Exercise instructions
Say how many of the lines below hold "functional", writing the number and nothing more.

Dataset

Rh2CuF8(100) surface in P21/c, no. 14, from the bulk band edges / ML-HSE / E_vac − E_VBM: 9.08 eV
Os2Ca4O9(001) surface in P21/c, no. 14, from the bulk band edges / ML-r²SCAN / E_vac − E_VBM: 3.75 eV
SnRb2Cl6(111) surface in Fm-3m, no. 225, from the bulk band edges / ML-HSE / E_vac − E_VBM: 7.74 eV
Hf2Dy2O7(111) surface in C2/m, no. 12, from the bulk band edges / ML-HSE (remark: 4f levels left out) / E_vac − E_VBM: 7.07 eV
ScN(210) surface in Fm-3m, no. 225, from the bulk band edges / ML-HSE / E_vac − E_VBM: 3.91 eV
La2MgZnSe5 in Cmc21, (130) surface, from the bulk band edges / ML-HSE / E_vac − E_VBM: 5.42 eV
SrTiF4 in I4/mcm, (100) surface, from the bulk band edges / ML-r²SCAN / E_vac − E_VBM: 3.80 eV
ZnLa2S4(110) surface in Pnma, no. 62, from the bulk band edges / ML-r²SCAN / E_vac − E_VBM: 6.29 eV
Am4Hf3O12 in P-1, (10-1) surface, from the bulk band edges / ML-r²SCAN / E_vac − E_VBM: 3.97 eV
InGaTeS2 in Cmc21, (001) surface, from the bulk band edges / ML-r²SCAN / E_vac − E_VBM: 6.11 eV
SrMgSe2(112) surface in P-4m2, no. 115, from the bulk band edges / ML-HSE / E_vac − E_VBM: 5.58 eV
CuScS2(001) surface in Pnma, no. 62, from the bulk band edges / ML-HSE / E_vac − E_VBM: 6.16 eV
ordered Mg0.2Cd0.8S(110) surface in I-4, no. 82, from the bulk band edges / ML-r2SCAN+rVV10 / E_vac − E_VBM: 6.47 eV
Cs4K3RbBi8 in P21/c, (10-1) surface, from the bulk band edges / ML-r2SCAN+rVV10 / E_vac − E_VBM: 2.47 eV
KGaSe2O6(011) surface in Pnma, no. 62, from the bulk band edges / ML-r²SCAN / E_vac − E_VBM: 6.44 eV
CaAu2O(BO3)2 in R-3c, (01-18) surface, from the bulk band edges / ML-r²SCAN / E_vac − E_VBM: 7.16 eV
FeAs4(011) surface in P21/c, no. 14, from the bulk band edges / ML-HSE / E_vac − E_VBM: 5.15 eV
SiOS(201) surface in P213, no. 198, from the bulk band edges / ML-HSE / E_vac − E_VBM: 8.21 eV
Sr6AsP2N in P21/c, (100) surface, from the bulk band edges / ML-r²SCAN / E_vac − E_VBM: 2.55 eV
chalcocyanite (CuSO4), (001) surface, from the bulk band edges / ML-HSE / E_vac − E_VBM: 9.24 eV
AgNaO2(20-1) surface in C2/m, no. 12, from the bulk band edges / ML-r²SCAN / E_vac − E_VBM: 5.27 eV
ScAlO4 in Cmmm, (331) surface, from the bulk band edges / ML-r²SCAN / E_vac − E_VBM: 6.53 eV
Sn3La2N6(10-1) surface in C2/m, no. 12, from the bulk band edges / ML-HSE / E_vac − E_VBM: 4.64 eV
Rb2S2(11-21) surface in P-62m, no. 189, from the bulk band edges / ML-r2SCAN+rVV10 / E_vac − E_VBM: 3.34 eV
TaTiCrO6(2-1-12) surface in P-31c, no. 163, from the bulk band edges / ML-r²SCAN / E_vac − E_VBM: 6.87 eV
Zn2GeF6(0001) surface in P-31m, no. 162, from the bulk band edges / ML-HSE / E_vac − E_VBM: 7.24 eV
MgCuBiS3(001) surface in P21/m, no. 11, from the bulk band edges / ML-HSE / E_vac − E_VBM: 5.49 eV
CrScBa3S6(10-11) surface in R-3c, no. 167, from the bulk band edges / ML-r2SCAN+U / E_vac − E_VBM: 4.90 eV
C4H7CdIN2OS2(10-2) surface in P21/c, no. 14, from the bulk band edges / ML-r²SCAN / E_vac − E_VBM: 6.20 eV
Mg2P2O7 in C2/m, (111) surface, from the bulk band edges / ML-r²SCAN / E_vac − E_VBM: 7.96 eV
CsBrO3(10-14) surface in R3m, no. 160, from the bulk band edges / ML-HSE / E_vac − E_VBM: 7.32 eV
AlFeO3(121) surface in Pnma, no. 62, from the bulk band edges / ML-r2SCAN+U / E_vac − E_VBM: 7.61 eV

# Output of a DFT surrogate for possibly hypothetical materials (not first-principles results)

Calculations on NbCoNiRh in Pmmm with ML-r²SCAN yield a longitudinal wave speed cL of 6.3 km s⁻¹.
With ML-r²SCAN, we obtain for NaLaEuF6 in P3 a longitudinal wave speed cL of 4.7 km s⁻¹.
Calculations on Y5Ni4Ca in P4/mmm with ML-r²SCAN yield a longitudinal wave speed cL of 4.3 km s⁻¹.
Calculations on Ga3Si3Ni2P2O16 in C2/m with ML-r2SCAN+U yield a longitudinal wave speed cL of 6.6 km s⁻¹.
Calculations on Ba2TiS8O28 in P21/c with ML-r²SCAN yield a longitudinal wave speed cL of 3.7 km s⁻¹.
With ML-r²SCAN, we obtain for Sr4PtAg2Zn in R-3m a longitudinal wave speed cL of 3.0 km s⁻¹.
Calculations on Fe2Cu3MoRu6 in Pmm2 with ML-r²SCAN yield a longitudinal wave speed cL of 5.9 km s⁻¹.
With ML-r²SCAN, we obtain for HgTe4As2Ir2Au3 in P3m1 a longitudinal wave speed cL of 3.2 km s⁻¹.
With ML-r²SCAN, we obtain for Sc3Ru4Sn in R-3m a longitudinal wave speed cL of 5.6 km s⁻¹.
With ML-r²SCAN, we obtain for ScGd2Ge in Cmcm a longitudinal wave speed cL of 4.0 km s⁻¹.
Calculations on VTcO4 in I222 with ML-r2SCAN+U yield a longitudinal wave speed cL of 7.8 km s⁻¹.
With ML-r²SCAN, we obtain for Sn3IrAs in P213 a longitudinal wave speed cL of 4.1 km s⁻¹.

Q: What does ML-r2SCAN+U give for CoCl4O12 (P2_1)?
A: The shear modulus is 7.8 GPa.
Surrogate-model predictions for real and hypothetical materials (not simulated directly).

Pa3Mg9P2Se12S3 [#1]
functional: ML-HSE06
predicted energy gap: 1.24 eV

SnAu2Cu [#129]
functional: ML-r2SCAN
E_f: 0.01 eV atom⁻¹

CaAg2SiS4 [#31], Va_S defect
functional: ML-HSE06
remark: further charges may be stable
(0/−1) acceptor level above the valence band: 2.38 eV

BeK2Te2 [#72]
functional: ML-r²SCAN+rVV10
effective mass of electrons: 0.77 m_0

Crystal & Symmetry & System & Theory & Remark & Result \\
\hline
monolayer SnO/Ti(0001) & - & - & ML-r2SCAN+rVV10 & - & unrelaxed separation energy per unit area 1.7 J/m^2 \\
BaBiVO5 & P-1 & - & ML-DFT (r2SCAN) & - & effective mass of a hole (m*$_{h}$) 2.9 m_0 \\
Bi$_{2}$Sn$_{2}$O$_{7}$(110)/t-ZrO$_{2}$(001) junction & - & - & ML-r2SCAN+rVV10 with HSE06 band edges & - & valence band step from the substrate to the film 0.7 eV \\
Ca4Zr2Se3N6 & C2/c & - & ML-r2SCAN+rVV10 & - & predicted band gap 1.3 eV \\
Co$_{3}$Ir$_{4}$O$_{10}$Cl$_{2}$ & C2/m & - & ML-r2SCAN+U & - & effective mass of a hole (m*$_{h}$) 3 m_0 \\
amorphous Ge65Zn29Sb6 oxide & - & - & ML-r2SCAN+rVV10 & a learned potential made the glass & ΔE$_{f}$ -1.7 eV atom⁻¹ \\
Au$_{2}$SnO$_{3}$ & P2$_{1}$2$_{1}$2$_{1}$ & - & ML-DFT-PBEsol & - & clamped-ion dielectric permittivity ε(∞) 8 \\
CaLa$_{2}$B$_{2}$N$_{4}$ & Pmmn & - & ML-r2SCAN+rVV10 & - & predicted band gap 0.0 eV \\
Sr$_{2}$GeSe$_{4}$ & Ama2 & Nd incorporated on the Sr sublattice & ML-DD-RSH-CAM & further charges may be stable; 4f levels left out & (+/0) defect level above the top of the valence band 2.8 eV \\
Cd$_{5}$P$_{2}$I$_{4}$ & P31m & - & ML-r2SCAN+rVV10 & - & effective mass of a hole (m*$_{h}$) 1.0 m_0 \\
Ag7Al7TcHF32 & P1 & - & ML-DFT (r2SCAN) & - & formation energy per atom -2.9 eV atom⁻¹ \\
W3MoTe6Se2 & P-6m2 & H on Se's site & ML-r2SCAN with HSE06 band edges & further charges may be stable & (+/0) defect level above the top of the valence band 0.6 eV \\
PdPtAu6 & P4/mmm & (312) surface & an ML model of the study of adsorption in HSE06 (starting from r2SCAN's structures) & - & ΔE$_{ads}$(H$_{2}$O) at the HSE06 level -0.4 eV \\
melt-quenched amorphous Ta$_{30.2}$O$_{58.7}$N$_{11.2}$ & - & - & ML-r2SCAN with HSE06's shift & a learned potential made the glass; this method failed a lab check & predicted Tauc bandgap E$_{g}$ 3.8 eV \\
HfBeCd$_{3}$GeS$_{7}$ & P2/c & - & ML-GW (G0W0@r2SCAN) & - & predicted band gap 2.0 eV \\
Ag3Lu on amorphous ZrO2 & - & - & ML-DFT (r2SCAN) & a learned potential made the glass; this method failed a lab check & effective metal work function 3.7 eV \\
(1 1 0)-oriented LiSrBiMoO$_{6}$ surface & Pna2$_{1}$ & from the bulk band edges & ML-DFT (r2SCAN) & - & ionization potential 6.0 eV \\
GeNbS$_{2}$ & P6$_{3}$/mmc & - & ML-PBEsol + spin-orbit coupling & - & resistivity ρ at 300 K 38 μΩ·cm \\
RuAl(110)/ZrSi$_{2}$(021) junction, fit 3 & - & - & ML-r2SCAN+rVV10 & this method failed a lab check & ideal work of separation 3.9 J/m^2 \\
BaNi$_{3}$Ge$_{2}$ & P6$_{3}$/mmc & - & ML-DFT (r2SCAN) & - & predicted band gap 0.0 eV \\
InGaAs$_{2}$ covered by Si$_{x}$Zr$_{1-x}$O$_{2}$ (x = 0.7) & - & - & ML-r2SCAN with hybrid band edges & a learned potential made the glass; this method failed a lab check & conduction-band offset ΔE$_{c}$ (insulator relative to the semiconductor) 3.9 eV \\
Tc(SO4)(OH)·2H2O & P21/c & - & ML-r2SCAN+U+rVV10 & - & compression modulus 42 GPa \\
melt-quenched amorphous La$_{19.3}$Si$_{18.5}$O$_{54.7}$N$_{7.5}$ & - & - & ML-hybrid DFT (HSE06) & a learned potential made the glass & predicted band gap (tail states included) 4.8 eV \\
(0 1 0)-oriented Ho$_{4}$Pd$_{3}$AgP$_{4}$ surface & Pm & - & ML-DFT (r2SCAN) & - & E$_{surf}$ 1.3 J/m^2 \\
Estimates, from a fitted model

# ML-estimated refraction index; ML-estimated isotropic shear modulus [GPa]; ML-estimated Debye temperature [K]
Pb0.525Sr0.475Zr0.63Ti0.37O3: 2.37, 66, 395
Mg2CuP2O8: 1.65, 48.1, 533
Zn6Rb2IN7: 2.30, 36.0, 316
I3Au: 2.76, 6.9, 104
Ga5La3O12: 1.94, 59, 452
ZrBr4: 1.98, 6.2, 127
AgGeSN: 2.43, 25.4, 258
RbNF4: 1.39, 5.4, 171
CaMg0.98In0.02SiO4 [Pnma]: 1.64, 59, 653
LaO3Sm: 2.09, 62, 388
CsHTiO3: 1.84, 21.3, 292
Rb2PtBr6: 2.06, 7.0, 124
Ca2CBr2O3: 1.69, 15.0, 250
Ag3Sr2NO6 [P-62m]: 2.01, 21.4, 249
K0.3Li0.7I: 1.82, 8.7, 161
Pb2OS: 3.60, 20.6, 159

ML-r²SCAN predicts that a (010)-oriented ordered Mg2.5Zn0.5IrPd2 surface in Immm, #71 has a surface energy per unit area of 1.45 J m⁻².
ML-r²SCAN predicts that CsCl-type TmZn has a bulk elastic modulus of 72 GPa.
ML-r²SCAN gives CaPd2Mg2 in P4/nmm, #129 a shear elastic modulus of 21.5 GPa.
ML-r²SCAN predicts that a (100)-oriented Bi4Co2O11 surface in P-1, #2 (from the bulk band edges) has an ionization potential of 5.29 eV.
ML-r2SCAN+U gives ordered Hf0.125Zr0.125Ti0.75O2 in P-1, #2 a shear elastic modulus of 90 GPa.
ML-HSE gives BiCuS in Pnma, #62 an estimated band gap of 0.27 eV.
ML-r2SCAN with HSE06's shift gives melt-quenched amorphous (B2O3)0.426(La2O3)0.313(HfO2)0.261 (remark: a learned potential made the glass; this method failed a lab check) an estimated Tauc band gap of 6.12 eV.
ML-HSE gives a (111)-oriented L21 Fe2ZrSi surface (from the bulk band edges) an ionization potential of 3.67 eV.
ML-r2SCAN+rVV10 predicts that melt-quenched amorphous Zr0.66Hf0.19La0.15O1.547N0.252 (remark: a learned potential made the glass) has an E-modulus of 131 GPa.
ML-r²SCAN gives MgLa on InGaP2(001) a γ_int of -2.29 J m⁻².
ML-HSE06 + spin-orbit coupling predicts that the Ge0.5625Si0.4375/In0.0625Ga0.9375As0.8125P0.1875 heterojunction, (110) orientation, at the in-plane lattice constant of Ge (remark: this method failed a lab check) has a conduction band offset Ec(In0.0625Ga0.9375As0.8125P0.1875) − Ec(Si0.4375Ge0.5625) of 0.11 eV.
ML-r²SCAN gives La8IrZn2 in C2/m, #12 a shear elastic modulus of 13.2 GPa.
ML-HSE gives melt-quenched amorphous Si6As3Se18S73 (remark: a learned potential made the glass) an estimated Eg (without band tails) of 3.00 eV.
ML-HSE predicts that Rb5Sr2Li3La3Br21 in P-1, #2 has an estimated band gap of 5.28 eV.
an ML model of a dielectric-dependent hybrid + spin-orbit coupling gives Sr0.5Pb0.5SnO3/PbTiO3 on LSAT(001) (remark: this method failed a lab check) a conduction band offset Ec(PbTiO3) − Ec(Sr0.5Pb0.5SnO3) of -0.59 eV.
ML-r2SCAN+rVV10 with HSE06 band edges gives the WS2(0001)/Ba2PdF6(100) interface, coincidence cell 2 a valence band offset Ev(WS2) − Ev(Ba2PdF6) of 2.16 eV.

Neural-network predictions for possibly hypothetical materials (not calculations)

Formula; Symmetry; Method; Result
Zr3Li2Rb4Cs6Te12; C222; ML-r²SCAN+rVV10; effective hole mass 1.87 m0
AlK3C12O12F18; P-3; ML-r2SCAN; effective hole mass 24.9 m0
ZnMg2BaF8; Cmmm; ML-r2SCAN; effective hole mass 6.3 m0
SnHfK2S4; P2/m; ML-r²SCAN+rVV10; effective hole mass 0.42 m0
SrC2O2F2; R3c; ML-r2SCAN; effective hole mass 7.0 m0
C9H11NO3S; P21/m; ML-r²SCAN+rVV10; effective hole mass 7.3 m0
Cs2SiH5F; I4mm; ML-r2SCAN; effective hole mass 1.57 m0
InTeI; P3m1; ML-r²SCAN+rVV10; effective hole mass 0.76 m0
Rb2KCsSe2; P-1; ML-r²SCAN+rVV10; effective hole mass 4.9 m0
MgCaBaP2; P3; ML-r2SCAN; effective hole mass 0.80 m0
Fr2Cs4Ra3Ta2Nb4O21; P-1; ML-r2SCAN; effective hole mass 11.9 m0
CoY2BaO5; Immm; ML-r²SCAN+U; effective hole mass 5.3 m0
ScLaSr3N4; C2/c; ML-r2SCAN; effective hole mass 1.80 m0
Mn3RbCs2Cl9; R-3m; ML-r²SCAN+U+rVV10; effective hole mass 6.0 m0
NaBO2 (sodium metaborate); Imm2; ML-r2SCAN; effective hole mass 2.53 m0
SnLiF3; P21/c; ML-r²SCAN+rVV10; effective hole mass 2.60 m0
NaCa2ReN4; P21/m; ML-r2SCAN; effective hole mass 2.87 m0
Mo2Sn2CoLaSr3O14; P-1; ML-r²SCAN+U; effective hole mass 4.4 m0
NpBaRb2Te4; P2/m; ML-r²SCAN+rVV10; effective hole mass 1.15 m0
Cs4HgSb2; R-3m; ML-r²SCAN+rVV10; effective hole mass 1.53 m0
MgB4O7; Iba2; ML-r²SCAN, averaged at 300 K, over all directions; ⟨m_h*⟩ 3.08 m0
C16H10Br4O4; P-1; ML-r²SCAN+rVV10; effective hole mass 5.0 m0
Ba3ZnTiWO9; Cc; ML-r2SCAN; effective hole mass 3.4 m0
SbPH16IBrN8; C2; ML-r²SCAN+rVV10; effective hole mass 5.1 m0
CsRbSr4F10; C2; ML-r2SCAN; effective hole mass 13.4 m0
YWO4Cl; C2/m; ML-r2SCAN; effective hole mass 1.84 m0
RbKNa2Se2; P4mm; ML-r²SCAN+rVV10; effective hole mass 1.89 m0
SiPN3; P21; ML-r2SCAN; effective hole mass 1.98 m0
La2Ba9S12; C2/m; ML-r²SCAN+rVV10; effective hole mass 1.62 m0
BeHgSe2; P-4m2; ML-r2SCAN; effective hole mass 0.54 m0
SrLu4UCu8N2O11; P21/c; ML-r2SCAN; effective hole mass 5.1 m0
ScCuSeS; C2/m; ML-r2SCAN; effective hole mass 0.62 m0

Solution
4